Among the records that follow, find the line with "Pt2CuGa in I4/mmm, (100)" and the line with "Sc3In3Al2N8 in P3m1, no.". Set down those lines and all lines between them exactly, without adding anything.

::: DATA PROVIDED

When cubic TiTaRu2 (Fm-3m) is calculated with PBE, the average electron speed at the Fermi level is 3.420 10⁵ m/s, the isotropic shear modulus μ (Hill approximation) is 73.18 GPa, the Young's modulus (Voigt–Reuss–Hill average) is 198.8 GPa, the C11 is 308.8 GPa, the C12 is 196.4 GPa and the C44 is 87.29 GPa.

When hexagonal Zr2V (P-6m2) is calculated with revPBE (remark: doubtful), the average electron speed at the Fermi level is 2.523 10⁵ m/s.

We ran PBE on CsCl-type RhMg (Pm-3m) and found that its average electron speed at the Fermi level is 6.058 10⁵ m/s.

When cubic GdIn (Pm-3m) (on the lattice of CaIn) is calculated with PBEsol+SOC, the average electron speed at the Fermi level is 2.206 10⁵ m/s and the largest atomic spin magnetic moment is 6.877 Bohr magnetons.

When cubic Pd2AgLi (Fm-3m) is calculated with LDA, the average electron speed at the Fermi level is 3.282 10⁵ m/s.

We ran PBE on rhombohedral InAlNSb (R3m) (remark: doubtful) and found that its average electron speed at the Fermi level is 4.076 10⁵ m/s.

We ran AM05 on NiAs-type scandium monotelluride (+1% biaxial strain in the (0001) plane) (remark: doubtful) and found that its average electron speed at the Fermi level is 3.459 10⁵ m/s.

We ran PBEsol on L12 LuAl3 (remark: doubtful) and found that its average electron speed at the Fermi level is 7.365 10⁵ m/s.

When cubic bismuth (Pm-3m) (at 10 GPa) is calculated with LAK, the average electron speed at the Fermi level is 18.58 10⁵ m/s.

When cubic ordered In0.5Al0.5 (Pm-3m) is calculated with PBEsol (remark: doubtful), the average electron speed at the Fermi level is 14.42 10⁵ m/s.

When Ag2CuSn (P3m1) is calculated with SCAN (remark: doubtful), the average electron speed at the Fermi level is 9.412 10⁵ m/s.

When rhombohedral NiCuAl2 (R3m) is calculated with PBE (remark: doubtful), the average electron speed at the Fermi level is 4.998 10⁵ m/s.

We ran PBE on orthorhombic TaSiCSn (Pmm2) (-0.5% uniaxial strain along [001]) (remark: doubtful) and found that its average electron speed at the Fermi level is 3.081 10⁵ m/s.

We ran PBE on hcp zinc (P63/mmc) (at 10 GPa) (remark: doubtful) and found that its average electron speed at the Fermi level is 14.26 10⁵ m/s.

We ran PBEsol on rhombohedral La2NP (R-3m) (-1.5% biaxial strain in the (0001) plane) and found that its average electron speed at the Fermi level is 3.575 10⁵ m/s.

We ran PBE on hexagonal Mn2OTe (P-6m2) and found that its average electron speed at the Fermi level is 2.458 10⁵ m/s and its largest atomic spin magnetic moment is 3.924 Bohr magnetons.

When hexagonal niobium nitride (P63/mmc) (on the lattice of HfN) is calculated with PBEsol (remark: doubtful), the average electron speed at the Fermi level is 4.963 10⁵ m/s.

When rhombohedral InGaNSb (R3m) (+2.4% biaxial strain in the (0001) plane, other dimensions held) is calculated with PBE (remark: doubtful), the average electron speed at the Fermi level is 3.961 10⁵ m/s.

When trigonal GaSi2 (P-3m1) is calculated with r2SCAN, the average electron speed at the Fermi level is 13.21 10⁵ m/s.

When rhombohedral AgIn (R-3m) (+3% biaxial strain in the (0001) plane) is calculated with r2SCAN+rVV10 (remark: doubtful), the average electron speed at the Fermi level is 11.98 10⁵ m/s.

When In (I4/mmm) is calculated with WC (remark: doubtful), the average electron speed at the Fermi level is 14.46 10⁵ m/s.

We ran PBEsol on trigonal IrCo2Ni (P3m1) and found that its average electron speed at the Fermi level is 2.680 10⁵ m/s, its spin polarization near the Fermi level is -25.99 % and its largest atomic spin magnetic moment is 1.818 Bohr magnetons.

We ran r2SCAN on CoTi (Pm-3m) (at 6 GPa) (remark: doubtful) and found that its average electron speed at the Fermi level is 3.101 10⁵ m/s.

When monoclinic MnFeCo2 (P2/m) (+1% uniaxial strain along [100]) is calculated with PBE, the average electron speed at the Fermi level is 2.722 10⁵ m/s, the spin polarization near the Fermi level is -6.60 %, the largest atomic spin magnetic moment is 2.658 Bohr magnetons, the energy relative to the unstrained structure is 0.851 meV/atom and the tension-positive uniaxial stress is 2.453 GPa.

Ca2AlTaO6 in P2_1/c, no. 14; PBEsol; calculated widest band gap in the vicinity of the Fermi level: 4.301 eV; calculated electronic gap between occupied and empty levels: 4.301 eV
SrSn2Se3 in P-3m1, As substituting for Se (next to 6 Sn), 1 in 12; PBEsol (remark: doubtful: the moment doesn't fit the electron count, so bands are partly filled on this k-mesh); calculated electronic gap between occupied and empty levels: 0.000 eV
YbCu4Al8 in Immm, neutral Yb-on-Cu antisite, 26-atom cell; HSE06; electronic density of states near the Fermi level (within about 0.4 eV): 0.263 states/eV per atom
NbPd2 in Immm, V substituting for Nb, 1 in 9; r2SCAN; electronic density of states near the Fermi level (within about 0.4 eV): 0.629 states/eV per atom
Ni2CuIn2, thin (11-20)-oriented layer, about 8 Å thick (on the ordered crystal's own axes); BLYP; electronic density of states near the Fermi level (within about 0.2 eV): 0.617 states/eV per atom
CrSeBr, two-dimensional (2D) nanosheet; HSE06; electron affinity: 5.43 eV
IrPTe in P2_1/c, no. 14; optPBE-vdW; calculated minimum direct band gap: 0.884 eV
In7HgP4As4 in P1, no. 1, far pair; r2SCAN+D3(BJ); calculated widest band gap in the vicinity of the Fermi level: 0.415 eV; calculated electronic gap between occupied and empty levels: 0.000 eV
ζ-Fe2N-type CV2(110) surface, 10.6 Å film; TASK; electronic density of states near the Fermi level (within about 0.2 eV): 0.621 states/eV per atom
ScGaAl(100) surface in Pnma, no. 62, 9.9 Å film; BEEF-vdW (remark: doubtful: it includes the strain energy of another functional's geometry); surface energy σ: 1.57 J/m2
Hf3Zr4TaN8 in P3m1, no. 156; TPSS (remark: doubtful: it includes the strain energy of another functional's geometry); enthalpy of formation: -1.72 eV per atom
ordered Zr0.5Ti0.5Au3 in C2/m, no. 12, Hf atom occupying a Zr lattice site (HfZr), 1 in 4; r2SCAN; lattice constant a: 8.737 angstrom; unit cell dimension b: 4.313 angstrom; unit-cell edge length c: 8.594 angstrom; average distance from the impurity site to the 12 nearest atoms: 2.940 angstrom; change in average atomic volume: -0.212 %
CoPt2Ni(100) surface in I4/mmm, no. 139, 3.8 Å film; r2SCAN; nearest-neighbor distance averaged over all atoms: 2.543 angstrom; slab thickness between the outermost nuclei: 1.864 angstrom; shortest interatomic distance: 2.525 angstrom
In4GaAs2Sb3 in I-4m2; r2SCAN; lattice constant a: 4.454 angstrom; unit-cell edge length c: 31.41 angstrom; mass density: 5.565 g/cc; nearest-neighbor distance averaged over all atoms: 2.704 angstrom; shortest interatomic distance: 2.560 angstrom
Mg3Zn2In, thin (110)-oriented layer, about 9 Å thick (on the ordered crystal's own axes), with Ag for the outermost Mg; PBEsol; work function φ: 4.08 eV
TiTa2Nb6(001) surface in C2/m, no. 12, 5.0 Å film; r2SCAN; electronic density of states near the Fermi level (within about 0.2 eV): 1.390 states/eV per atom
LuScCF2 in C2/m; r2SCAN; incompressibility: 112 GPa
Pt2CuGa in I4/mmm, (100) surface, 6.0 Å film; MS-PBEl; work function φ: 4.87 eV
Pt2CuZn in R-3m, (11-20) surface, 6.9 Å film; optB88-vdW; work function φ: 4.89 eV
MgLaIrSi2(100) surface in I-4m2, no. 119, 8.2 Å film; r2SCAN+rVV10 (remark: doubtful: it includes the strain energy of another functional's geometry); surface energy σ: 1.61 J/m2
Sc3In3Al2N8 in P3m1, no. 156, Zn atom occupying an Al lattice site (ZnAl) (site 2 of 2), 1 in 4; r2SCAN; lattice constant a: 6.891 angstrom; unit-cell edge length c: 5.375 angstrom; average distance from the impurity site to the 4 nearest atoms: 2.034 angstrom; change in average atomic volume: 0.938 %
MgO in P3m1, no. 156, Cl atom occupying an O lattice site (ClO) (site 4 of 6), 1 in 24; PBEsol; calculated widest band gap in the vicinity of the Fermi level: 3.218 eV; calculated electronic gap between occupied and empty levels: 0.000 eV [lab value: undoped MgO (Fm-3m): band gap = 7.77 eV]
D022 TaAl3 in I4/mmm, no. 139, Re atom occupying a Ta lattice site (ReTa), 1 in 9; WC; electronic density of states near the Fermi level (within about 0.4 eV): 0.256 states/eV per atom
ZrS2I2 in P-1, no. 2; r2SCAN+D3(BJ); electron effective mass m*: 1.96 m_e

::::::

RESULT FOR THIS EXERCISE -
Pt2CuGa in I4/mmm, (100) surface, 6.0 Å film; MS-PBEl; work function φ: 4.87 eV
Pt2CuZn in R-3m, (11-20) surface, 6.9 Å film; optB88-vdW; work function φ: 4.89 eV
MgLaIrSi2(100) surface in I-4m2, no. 119, 8.2 Å film; r2SCAN+rVV10 (remark: doubtful: it includes the strain energy of another functional's geometry); surface energy σ: 1.61 J/m2
Sc3In3Al2N8 in P3m1, no. 156, Zn atom occupying an Al lattice site (ZnAl) (site 2 of 2), 1 in 4; r2SCAN; lattice constant a: 6.891 angstrom; unit-cell edge length c: 5.375 angstrom; average distance from the impurity site to the 4 nearest atoms: 2.034 angstrom; change in average atomic volume: 0.938 %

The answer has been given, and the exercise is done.